TASK:
The lines needed are those below that contain the word "method"; copy each one.

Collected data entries
***

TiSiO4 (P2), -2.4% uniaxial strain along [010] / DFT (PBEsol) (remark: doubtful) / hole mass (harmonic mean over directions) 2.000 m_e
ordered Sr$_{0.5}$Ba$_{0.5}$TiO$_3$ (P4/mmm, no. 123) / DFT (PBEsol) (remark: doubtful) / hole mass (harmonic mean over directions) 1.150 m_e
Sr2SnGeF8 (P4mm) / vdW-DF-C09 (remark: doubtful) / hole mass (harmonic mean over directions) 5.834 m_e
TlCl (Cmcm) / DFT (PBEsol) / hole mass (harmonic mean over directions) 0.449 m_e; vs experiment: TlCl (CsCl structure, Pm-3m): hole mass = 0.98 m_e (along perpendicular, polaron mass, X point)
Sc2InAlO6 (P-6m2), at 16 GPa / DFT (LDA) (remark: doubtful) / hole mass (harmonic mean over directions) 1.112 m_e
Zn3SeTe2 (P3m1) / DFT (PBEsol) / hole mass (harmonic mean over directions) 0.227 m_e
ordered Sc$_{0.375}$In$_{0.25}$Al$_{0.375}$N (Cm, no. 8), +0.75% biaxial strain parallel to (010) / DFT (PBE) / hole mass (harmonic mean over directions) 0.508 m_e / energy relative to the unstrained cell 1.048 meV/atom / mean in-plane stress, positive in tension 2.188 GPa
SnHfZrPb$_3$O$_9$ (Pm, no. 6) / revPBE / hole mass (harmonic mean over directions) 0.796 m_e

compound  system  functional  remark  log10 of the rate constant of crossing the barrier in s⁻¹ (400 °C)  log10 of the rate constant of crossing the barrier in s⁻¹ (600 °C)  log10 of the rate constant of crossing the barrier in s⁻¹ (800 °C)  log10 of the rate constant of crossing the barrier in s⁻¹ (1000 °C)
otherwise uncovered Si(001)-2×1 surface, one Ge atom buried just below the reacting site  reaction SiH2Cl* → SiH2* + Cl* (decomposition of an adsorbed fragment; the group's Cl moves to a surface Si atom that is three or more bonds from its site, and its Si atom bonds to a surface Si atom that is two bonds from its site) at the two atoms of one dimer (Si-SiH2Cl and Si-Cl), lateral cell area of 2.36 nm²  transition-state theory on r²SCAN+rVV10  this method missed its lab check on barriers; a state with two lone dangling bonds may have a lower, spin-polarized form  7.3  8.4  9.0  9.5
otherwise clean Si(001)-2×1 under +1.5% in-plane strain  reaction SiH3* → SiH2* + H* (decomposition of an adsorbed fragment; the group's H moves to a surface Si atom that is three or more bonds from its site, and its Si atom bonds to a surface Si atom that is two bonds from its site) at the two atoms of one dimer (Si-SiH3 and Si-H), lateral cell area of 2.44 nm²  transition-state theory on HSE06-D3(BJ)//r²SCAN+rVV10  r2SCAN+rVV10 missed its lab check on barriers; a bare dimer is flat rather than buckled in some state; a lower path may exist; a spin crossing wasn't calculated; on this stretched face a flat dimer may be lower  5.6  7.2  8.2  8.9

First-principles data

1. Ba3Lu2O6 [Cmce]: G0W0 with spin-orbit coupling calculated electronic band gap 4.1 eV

***

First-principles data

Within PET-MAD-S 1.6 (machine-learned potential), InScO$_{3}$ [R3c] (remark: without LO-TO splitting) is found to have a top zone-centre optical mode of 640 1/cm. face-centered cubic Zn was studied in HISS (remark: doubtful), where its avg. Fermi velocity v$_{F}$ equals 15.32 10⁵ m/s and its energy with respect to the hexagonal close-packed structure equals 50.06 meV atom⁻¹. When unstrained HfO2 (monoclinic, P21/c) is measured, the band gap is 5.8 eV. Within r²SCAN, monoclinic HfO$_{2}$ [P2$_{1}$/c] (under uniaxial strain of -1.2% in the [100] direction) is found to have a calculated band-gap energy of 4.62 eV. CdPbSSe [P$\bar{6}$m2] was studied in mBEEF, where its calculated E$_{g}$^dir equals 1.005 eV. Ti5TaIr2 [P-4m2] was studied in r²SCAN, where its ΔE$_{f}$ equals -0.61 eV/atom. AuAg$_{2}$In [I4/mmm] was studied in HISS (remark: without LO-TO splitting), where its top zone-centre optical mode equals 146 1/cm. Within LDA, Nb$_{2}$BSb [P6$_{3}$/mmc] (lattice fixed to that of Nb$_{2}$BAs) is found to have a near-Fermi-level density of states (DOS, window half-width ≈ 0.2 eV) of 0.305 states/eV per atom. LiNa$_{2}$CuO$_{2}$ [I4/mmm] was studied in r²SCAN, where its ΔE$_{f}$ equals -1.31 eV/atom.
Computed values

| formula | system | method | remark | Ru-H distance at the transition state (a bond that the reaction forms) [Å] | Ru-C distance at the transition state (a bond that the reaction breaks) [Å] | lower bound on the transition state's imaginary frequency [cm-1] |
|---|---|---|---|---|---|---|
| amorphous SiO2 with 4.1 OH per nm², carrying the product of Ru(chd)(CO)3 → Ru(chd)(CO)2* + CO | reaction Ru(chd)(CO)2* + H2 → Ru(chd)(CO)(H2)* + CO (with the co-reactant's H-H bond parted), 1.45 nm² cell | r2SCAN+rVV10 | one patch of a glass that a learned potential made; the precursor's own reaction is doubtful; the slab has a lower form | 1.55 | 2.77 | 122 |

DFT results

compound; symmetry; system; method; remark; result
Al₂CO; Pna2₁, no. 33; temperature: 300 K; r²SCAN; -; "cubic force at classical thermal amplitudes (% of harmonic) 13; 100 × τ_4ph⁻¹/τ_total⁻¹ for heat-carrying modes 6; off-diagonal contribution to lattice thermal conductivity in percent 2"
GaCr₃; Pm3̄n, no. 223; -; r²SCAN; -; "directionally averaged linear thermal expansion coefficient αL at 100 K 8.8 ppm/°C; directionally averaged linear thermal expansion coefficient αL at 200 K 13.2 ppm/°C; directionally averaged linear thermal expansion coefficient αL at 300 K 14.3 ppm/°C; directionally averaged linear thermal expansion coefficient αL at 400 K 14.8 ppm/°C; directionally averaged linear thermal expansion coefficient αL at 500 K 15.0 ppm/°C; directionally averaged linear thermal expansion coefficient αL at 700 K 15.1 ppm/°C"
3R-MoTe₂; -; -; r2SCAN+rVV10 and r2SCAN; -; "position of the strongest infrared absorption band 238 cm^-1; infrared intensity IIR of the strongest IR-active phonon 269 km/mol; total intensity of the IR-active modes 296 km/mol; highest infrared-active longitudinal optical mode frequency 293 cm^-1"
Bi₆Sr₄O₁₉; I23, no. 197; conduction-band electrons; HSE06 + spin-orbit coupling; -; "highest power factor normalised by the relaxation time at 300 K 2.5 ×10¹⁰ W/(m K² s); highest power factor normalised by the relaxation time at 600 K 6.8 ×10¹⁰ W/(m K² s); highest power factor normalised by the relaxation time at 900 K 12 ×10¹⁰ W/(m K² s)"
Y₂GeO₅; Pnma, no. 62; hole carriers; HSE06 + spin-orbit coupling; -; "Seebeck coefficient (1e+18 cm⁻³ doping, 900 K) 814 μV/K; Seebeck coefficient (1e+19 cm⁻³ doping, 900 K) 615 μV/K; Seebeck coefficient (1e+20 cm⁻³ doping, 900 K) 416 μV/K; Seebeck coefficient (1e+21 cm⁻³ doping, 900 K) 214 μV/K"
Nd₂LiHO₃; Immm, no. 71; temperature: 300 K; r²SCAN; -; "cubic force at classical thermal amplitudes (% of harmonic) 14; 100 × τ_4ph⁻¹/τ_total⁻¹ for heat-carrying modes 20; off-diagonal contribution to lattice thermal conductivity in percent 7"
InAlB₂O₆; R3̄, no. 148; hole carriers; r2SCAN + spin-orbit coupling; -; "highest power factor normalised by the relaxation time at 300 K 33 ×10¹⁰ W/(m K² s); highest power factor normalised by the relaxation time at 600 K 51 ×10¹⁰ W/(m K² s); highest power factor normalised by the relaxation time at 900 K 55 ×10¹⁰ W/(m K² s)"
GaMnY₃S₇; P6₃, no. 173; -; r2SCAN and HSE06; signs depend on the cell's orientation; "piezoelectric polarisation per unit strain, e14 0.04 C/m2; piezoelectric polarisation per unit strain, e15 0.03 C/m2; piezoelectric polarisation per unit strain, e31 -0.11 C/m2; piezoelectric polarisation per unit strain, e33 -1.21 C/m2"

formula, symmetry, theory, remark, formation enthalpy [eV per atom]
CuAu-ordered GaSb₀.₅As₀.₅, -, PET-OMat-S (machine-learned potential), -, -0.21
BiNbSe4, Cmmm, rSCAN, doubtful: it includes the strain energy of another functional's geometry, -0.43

***

ANSWER TO THIS TASK:
otherwise uncovered Si(001)-2×1 surface, one Ge atom buried just below the reacting site  reaction SiH2Cl* → SiH2* + Cl* (decomposition of an adsorbed fragment; the group's Cl moves to a surface Si atom that is three or more bonds from its site, and its Si atom bonds to a surface Si atom that is two bonds from its site) at the two atoms of one dimer (Si-SiH2Cl and Si-Cl), lateral cell area of 2.36 nm²  transition-state theory on r²SCAN+rVV10  this method missed its lab check on barriers; a state with two lone dangling bonds may have a lower, spin-polarized form  7.3  8.4  9.0  9.5
| formula | system | method | remark | Ru-H distance at the transition state (a bond that the reaction forms) [Å] | Ru-C distance at the transition state (a bond that the reaction breaks) [Å] | lower bound on the transition state's imaginary frequency [cm-1] |
compound; symmetry; system; method; remark; result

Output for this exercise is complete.